## Exercise
Output only the lines below from the one containing "With ML-r²SCAN, we obtain for La4ZrTa4Ni3Ir(100)" to the one containing "With ML-RPBE, we obtain for the", exactly as written, both ends kept.

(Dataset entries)
▼

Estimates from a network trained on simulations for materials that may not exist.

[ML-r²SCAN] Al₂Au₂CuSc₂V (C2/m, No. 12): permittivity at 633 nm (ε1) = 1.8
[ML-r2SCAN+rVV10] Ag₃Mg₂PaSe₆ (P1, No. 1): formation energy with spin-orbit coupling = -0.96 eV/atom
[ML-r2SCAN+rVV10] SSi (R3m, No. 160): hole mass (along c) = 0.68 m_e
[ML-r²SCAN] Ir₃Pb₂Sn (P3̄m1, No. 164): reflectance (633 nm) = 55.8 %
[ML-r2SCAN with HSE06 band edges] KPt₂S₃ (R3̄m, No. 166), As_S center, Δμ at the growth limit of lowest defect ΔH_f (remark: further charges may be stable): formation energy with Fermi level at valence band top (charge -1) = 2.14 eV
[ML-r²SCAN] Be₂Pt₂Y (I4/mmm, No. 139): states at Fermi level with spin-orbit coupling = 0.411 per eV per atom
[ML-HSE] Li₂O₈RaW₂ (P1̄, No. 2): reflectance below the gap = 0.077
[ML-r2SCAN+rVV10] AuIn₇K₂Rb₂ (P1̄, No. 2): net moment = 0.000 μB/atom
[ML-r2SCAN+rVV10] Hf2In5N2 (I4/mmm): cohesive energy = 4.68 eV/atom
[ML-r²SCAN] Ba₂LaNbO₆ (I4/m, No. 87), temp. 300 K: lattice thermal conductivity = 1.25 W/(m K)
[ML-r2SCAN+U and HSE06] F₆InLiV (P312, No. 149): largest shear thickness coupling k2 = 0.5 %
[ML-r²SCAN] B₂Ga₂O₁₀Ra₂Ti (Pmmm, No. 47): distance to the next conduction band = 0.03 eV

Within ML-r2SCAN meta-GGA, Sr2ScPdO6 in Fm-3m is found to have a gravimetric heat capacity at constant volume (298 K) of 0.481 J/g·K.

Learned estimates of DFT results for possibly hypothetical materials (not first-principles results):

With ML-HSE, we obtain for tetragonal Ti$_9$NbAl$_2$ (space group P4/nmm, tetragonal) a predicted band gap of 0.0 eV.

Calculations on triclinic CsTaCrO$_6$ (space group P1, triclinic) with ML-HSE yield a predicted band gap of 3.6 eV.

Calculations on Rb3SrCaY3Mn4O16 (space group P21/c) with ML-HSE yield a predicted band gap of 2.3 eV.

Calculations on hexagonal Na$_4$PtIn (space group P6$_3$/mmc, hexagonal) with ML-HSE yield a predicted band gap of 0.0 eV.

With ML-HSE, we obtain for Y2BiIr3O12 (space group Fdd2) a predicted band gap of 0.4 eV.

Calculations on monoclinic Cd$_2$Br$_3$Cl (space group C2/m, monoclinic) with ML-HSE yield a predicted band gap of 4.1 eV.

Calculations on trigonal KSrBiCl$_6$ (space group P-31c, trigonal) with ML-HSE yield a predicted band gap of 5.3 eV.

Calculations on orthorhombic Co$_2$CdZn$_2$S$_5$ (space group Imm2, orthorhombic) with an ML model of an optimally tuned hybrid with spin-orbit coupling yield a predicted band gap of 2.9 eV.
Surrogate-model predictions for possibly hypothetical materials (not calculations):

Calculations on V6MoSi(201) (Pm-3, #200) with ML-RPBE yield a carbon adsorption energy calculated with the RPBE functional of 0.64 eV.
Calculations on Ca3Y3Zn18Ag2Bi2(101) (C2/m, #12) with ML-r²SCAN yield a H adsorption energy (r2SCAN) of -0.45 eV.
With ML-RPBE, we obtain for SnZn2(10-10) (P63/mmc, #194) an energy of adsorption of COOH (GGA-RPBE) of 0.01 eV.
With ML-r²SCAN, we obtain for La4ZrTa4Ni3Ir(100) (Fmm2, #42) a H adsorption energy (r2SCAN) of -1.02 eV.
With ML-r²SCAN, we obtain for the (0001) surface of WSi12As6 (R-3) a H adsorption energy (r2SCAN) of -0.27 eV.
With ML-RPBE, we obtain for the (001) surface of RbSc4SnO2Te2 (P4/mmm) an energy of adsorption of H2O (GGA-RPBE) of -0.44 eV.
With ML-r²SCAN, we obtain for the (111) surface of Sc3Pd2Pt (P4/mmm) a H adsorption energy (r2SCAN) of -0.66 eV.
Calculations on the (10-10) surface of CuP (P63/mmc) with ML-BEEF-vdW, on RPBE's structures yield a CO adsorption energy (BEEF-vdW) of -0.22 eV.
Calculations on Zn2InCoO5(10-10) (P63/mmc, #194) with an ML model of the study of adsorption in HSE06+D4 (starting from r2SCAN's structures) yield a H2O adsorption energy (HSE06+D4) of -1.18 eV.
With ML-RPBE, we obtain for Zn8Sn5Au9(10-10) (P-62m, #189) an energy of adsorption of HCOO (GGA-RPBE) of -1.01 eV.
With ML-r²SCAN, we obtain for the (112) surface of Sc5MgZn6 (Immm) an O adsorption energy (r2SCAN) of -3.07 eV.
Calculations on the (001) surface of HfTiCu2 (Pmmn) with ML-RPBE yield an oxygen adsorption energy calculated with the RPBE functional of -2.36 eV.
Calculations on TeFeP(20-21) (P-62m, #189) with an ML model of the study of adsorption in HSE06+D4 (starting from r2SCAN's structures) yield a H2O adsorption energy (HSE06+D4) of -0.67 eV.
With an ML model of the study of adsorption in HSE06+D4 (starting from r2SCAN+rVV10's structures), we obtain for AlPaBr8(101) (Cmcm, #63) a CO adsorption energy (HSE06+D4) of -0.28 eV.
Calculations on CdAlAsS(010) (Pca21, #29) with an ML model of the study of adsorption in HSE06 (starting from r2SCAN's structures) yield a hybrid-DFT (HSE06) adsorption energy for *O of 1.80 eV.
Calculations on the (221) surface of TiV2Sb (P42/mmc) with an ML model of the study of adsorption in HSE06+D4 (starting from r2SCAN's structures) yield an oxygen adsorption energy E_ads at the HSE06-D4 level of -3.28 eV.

▲
▼

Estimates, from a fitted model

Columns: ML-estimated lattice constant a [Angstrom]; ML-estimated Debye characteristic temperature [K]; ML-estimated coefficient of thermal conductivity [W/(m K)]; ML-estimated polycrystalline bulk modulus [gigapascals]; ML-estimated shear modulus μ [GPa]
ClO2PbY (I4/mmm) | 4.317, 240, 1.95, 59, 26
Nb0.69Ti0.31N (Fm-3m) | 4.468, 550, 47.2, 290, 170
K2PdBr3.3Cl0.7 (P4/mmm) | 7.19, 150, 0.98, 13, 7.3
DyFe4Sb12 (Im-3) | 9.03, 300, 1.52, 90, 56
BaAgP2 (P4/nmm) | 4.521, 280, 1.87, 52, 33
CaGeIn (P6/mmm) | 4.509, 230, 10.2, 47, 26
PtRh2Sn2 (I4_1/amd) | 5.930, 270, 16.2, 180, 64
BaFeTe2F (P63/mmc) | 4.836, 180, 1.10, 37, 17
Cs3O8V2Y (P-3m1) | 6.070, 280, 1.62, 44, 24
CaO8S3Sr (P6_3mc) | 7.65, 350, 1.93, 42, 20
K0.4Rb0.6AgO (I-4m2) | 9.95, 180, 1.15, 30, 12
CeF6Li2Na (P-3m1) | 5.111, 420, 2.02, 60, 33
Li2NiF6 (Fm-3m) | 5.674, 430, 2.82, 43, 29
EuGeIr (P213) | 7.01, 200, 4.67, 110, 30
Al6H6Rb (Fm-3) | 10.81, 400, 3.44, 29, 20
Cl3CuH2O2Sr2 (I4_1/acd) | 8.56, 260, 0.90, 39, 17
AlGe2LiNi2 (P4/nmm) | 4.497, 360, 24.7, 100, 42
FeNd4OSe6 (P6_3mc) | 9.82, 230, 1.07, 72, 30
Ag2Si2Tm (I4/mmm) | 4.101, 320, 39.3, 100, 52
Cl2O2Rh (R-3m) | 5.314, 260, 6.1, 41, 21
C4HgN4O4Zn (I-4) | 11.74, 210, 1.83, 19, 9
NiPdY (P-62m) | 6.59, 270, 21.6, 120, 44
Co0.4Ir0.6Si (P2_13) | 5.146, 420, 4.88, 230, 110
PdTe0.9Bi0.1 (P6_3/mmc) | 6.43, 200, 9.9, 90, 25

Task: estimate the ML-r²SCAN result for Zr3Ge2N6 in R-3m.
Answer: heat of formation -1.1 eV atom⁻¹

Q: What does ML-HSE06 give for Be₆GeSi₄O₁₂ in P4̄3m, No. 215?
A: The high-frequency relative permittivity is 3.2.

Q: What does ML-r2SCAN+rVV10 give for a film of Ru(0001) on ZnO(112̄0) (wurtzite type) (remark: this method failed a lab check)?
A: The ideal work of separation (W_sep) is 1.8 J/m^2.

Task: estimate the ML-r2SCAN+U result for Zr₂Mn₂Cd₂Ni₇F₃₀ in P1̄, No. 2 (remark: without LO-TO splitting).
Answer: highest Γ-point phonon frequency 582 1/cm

▲
▼

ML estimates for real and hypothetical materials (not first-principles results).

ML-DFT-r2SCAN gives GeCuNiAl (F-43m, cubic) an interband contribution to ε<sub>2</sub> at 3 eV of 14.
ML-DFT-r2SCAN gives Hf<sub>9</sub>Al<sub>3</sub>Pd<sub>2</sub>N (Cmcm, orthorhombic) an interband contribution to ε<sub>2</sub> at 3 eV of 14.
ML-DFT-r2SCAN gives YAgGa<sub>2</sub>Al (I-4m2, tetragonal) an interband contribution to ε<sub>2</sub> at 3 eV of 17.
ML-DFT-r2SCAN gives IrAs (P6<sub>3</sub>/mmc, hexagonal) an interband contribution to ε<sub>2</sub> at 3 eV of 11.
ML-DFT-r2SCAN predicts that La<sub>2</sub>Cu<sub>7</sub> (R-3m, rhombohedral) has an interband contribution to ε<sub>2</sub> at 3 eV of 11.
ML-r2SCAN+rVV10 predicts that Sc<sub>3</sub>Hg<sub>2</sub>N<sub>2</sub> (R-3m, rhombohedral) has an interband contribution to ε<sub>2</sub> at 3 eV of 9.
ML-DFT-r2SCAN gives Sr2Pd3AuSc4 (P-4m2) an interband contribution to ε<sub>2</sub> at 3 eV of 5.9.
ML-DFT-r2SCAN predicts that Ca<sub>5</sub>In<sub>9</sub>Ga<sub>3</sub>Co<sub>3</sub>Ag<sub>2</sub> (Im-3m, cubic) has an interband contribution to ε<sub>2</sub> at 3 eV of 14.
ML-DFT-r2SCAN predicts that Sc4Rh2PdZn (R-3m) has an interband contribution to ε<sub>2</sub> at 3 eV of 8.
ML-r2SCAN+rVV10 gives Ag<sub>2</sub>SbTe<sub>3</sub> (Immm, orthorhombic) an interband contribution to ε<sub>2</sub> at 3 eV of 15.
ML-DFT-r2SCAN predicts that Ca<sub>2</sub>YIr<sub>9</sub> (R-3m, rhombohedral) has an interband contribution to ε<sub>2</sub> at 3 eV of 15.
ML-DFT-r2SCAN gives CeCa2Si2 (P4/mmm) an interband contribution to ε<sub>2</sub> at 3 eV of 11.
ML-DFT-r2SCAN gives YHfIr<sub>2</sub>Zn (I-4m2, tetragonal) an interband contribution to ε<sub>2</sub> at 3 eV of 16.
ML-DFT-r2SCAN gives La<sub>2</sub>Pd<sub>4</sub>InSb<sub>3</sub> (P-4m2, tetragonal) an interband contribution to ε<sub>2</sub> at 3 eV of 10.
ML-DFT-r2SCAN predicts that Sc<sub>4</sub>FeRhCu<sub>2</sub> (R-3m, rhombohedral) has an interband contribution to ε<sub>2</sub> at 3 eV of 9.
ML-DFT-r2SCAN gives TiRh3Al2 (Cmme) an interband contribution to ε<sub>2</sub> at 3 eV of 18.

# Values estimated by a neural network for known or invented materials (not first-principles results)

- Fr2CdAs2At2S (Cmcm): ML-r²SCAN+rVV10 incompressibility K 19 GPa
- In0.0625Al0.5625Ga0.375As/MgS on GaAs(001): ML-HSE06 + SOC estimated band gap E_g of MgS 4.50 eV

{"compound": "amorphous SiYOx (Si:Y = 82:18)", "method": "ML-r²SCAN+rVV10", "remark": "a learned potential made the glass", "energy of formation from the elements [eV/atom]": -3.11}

▲

## Written reply
With ML-r²SCAN, we obtain for La4ZrTa4Ni3Ir(100) (Fmm2, #42) a H adsorption energy (r2SCAN) of -1.02 eV.
With ML-r²SCAN, we obtain for the (0001) surface of WSi12As6 (R-3) a H adsorption energy (r2SCAN) of -0.27 eV.
With ML-RPBE, we obtain for the (001) surface of RbSc4SnO2Te2 (P4/mmm) an energy of adsorption of H2O (GGA-RPBE) of -0.44 eV.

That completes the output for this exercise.